Exercise directions: Look below for the line that has "Answer: electron barrier 4.53 eV". Set down the lines from there through the line that has "Answer: electron barrier 1.40 eV", exactly as written.

[Stored items]
--- START ---
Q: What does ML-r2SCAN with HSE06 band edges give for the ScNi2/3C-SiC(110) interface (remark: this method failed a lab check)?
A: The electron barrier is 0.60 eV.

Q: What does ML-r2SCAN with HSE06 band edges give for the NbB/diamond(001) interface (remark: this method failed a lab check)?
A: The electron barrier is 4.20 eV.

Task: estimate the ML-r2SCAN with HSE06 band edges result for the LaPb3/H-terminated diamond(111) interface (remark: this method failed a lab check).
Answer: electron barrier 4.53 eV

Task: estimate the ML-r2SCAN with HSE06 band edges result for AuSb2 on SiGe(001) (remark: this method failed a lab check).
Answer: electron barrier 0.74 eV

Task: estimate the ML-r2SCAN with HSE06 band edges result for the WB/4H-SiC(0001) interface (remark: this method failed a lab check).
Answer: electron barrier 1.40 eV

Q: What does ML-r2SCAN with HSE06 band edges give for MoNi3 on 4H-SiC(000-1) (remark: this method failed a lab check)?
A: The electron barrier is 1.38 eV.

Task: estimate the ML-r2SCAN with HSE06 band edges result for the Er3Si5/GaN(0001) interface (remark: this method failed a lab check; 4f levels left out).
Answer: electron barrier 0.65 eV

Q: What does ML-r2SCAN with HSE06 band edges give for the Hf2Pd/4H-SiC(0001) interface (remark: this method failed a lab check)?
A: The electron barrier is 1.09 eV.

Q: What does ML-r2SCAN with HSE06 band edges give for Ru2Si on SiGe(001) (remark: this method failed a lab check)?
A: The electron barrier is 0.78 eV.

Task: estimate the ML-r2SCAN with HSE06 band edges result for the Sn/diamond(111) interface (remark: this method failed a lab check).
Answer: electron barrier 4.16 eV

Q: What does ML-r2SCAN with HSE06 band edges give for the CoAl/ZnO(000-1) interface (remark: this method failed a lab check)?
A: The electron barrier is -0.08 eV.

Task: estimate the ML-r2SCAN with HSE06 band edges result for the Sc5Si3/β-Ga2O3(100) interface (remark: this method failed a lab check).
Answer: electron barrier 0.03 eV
--- END ---
--- START ---
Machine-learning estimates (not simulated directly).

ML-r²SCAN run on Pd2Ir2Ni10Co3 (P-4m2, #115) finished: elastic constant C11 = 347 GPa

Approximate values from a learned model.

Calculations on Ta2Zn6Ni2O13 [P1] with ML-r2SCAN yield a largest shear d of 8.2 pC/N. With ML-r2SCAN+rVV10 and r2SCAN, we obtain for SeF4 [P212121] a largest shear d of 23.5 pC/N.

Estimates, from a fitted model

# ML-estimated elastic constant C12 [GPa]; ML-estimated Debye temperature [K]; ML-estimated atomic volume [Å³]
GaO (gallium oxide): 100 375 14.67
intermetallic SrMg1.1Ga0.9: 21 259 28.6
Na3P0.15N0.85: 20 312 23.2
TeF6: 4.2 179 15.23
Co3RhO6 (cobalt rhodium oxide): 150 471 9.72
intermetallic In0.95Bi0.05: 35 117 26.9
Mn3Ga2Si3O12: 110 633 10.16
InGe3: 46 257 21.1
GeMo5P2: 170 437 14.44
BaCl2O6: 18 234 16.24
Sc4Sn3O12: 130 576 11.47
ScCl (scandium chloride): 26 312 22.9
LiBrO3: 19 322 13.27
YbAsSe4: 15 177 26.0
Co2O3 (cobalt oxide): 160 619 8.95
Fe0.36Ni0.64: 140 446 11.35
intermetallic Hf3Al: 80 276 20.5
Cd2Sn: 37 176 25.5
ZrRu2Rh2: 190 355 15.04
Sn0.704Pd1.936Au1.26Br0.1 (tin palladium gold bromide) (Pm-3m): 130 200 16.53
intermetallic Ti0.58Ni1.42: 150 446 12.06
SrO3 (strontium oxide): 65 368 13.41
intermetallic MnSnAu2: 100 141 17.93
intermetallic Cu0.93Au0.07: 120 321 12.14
--- END ---
Exercise answer:
Answer: electron barrier 4.53 eV

Task: estimate the ML-r2SCAN with HSE06 band edges result for AuSb2 on SiGe(001) (remark: this method failed a lab check).
Answer: electron barrier 0.74 eV

Task: estimate the ML-r2SCAN with HSE06 band edges result for the WB/4H-SiC(0001) interface (remark: this method failed a lab check).
Answer: electron barrier 1.40 eV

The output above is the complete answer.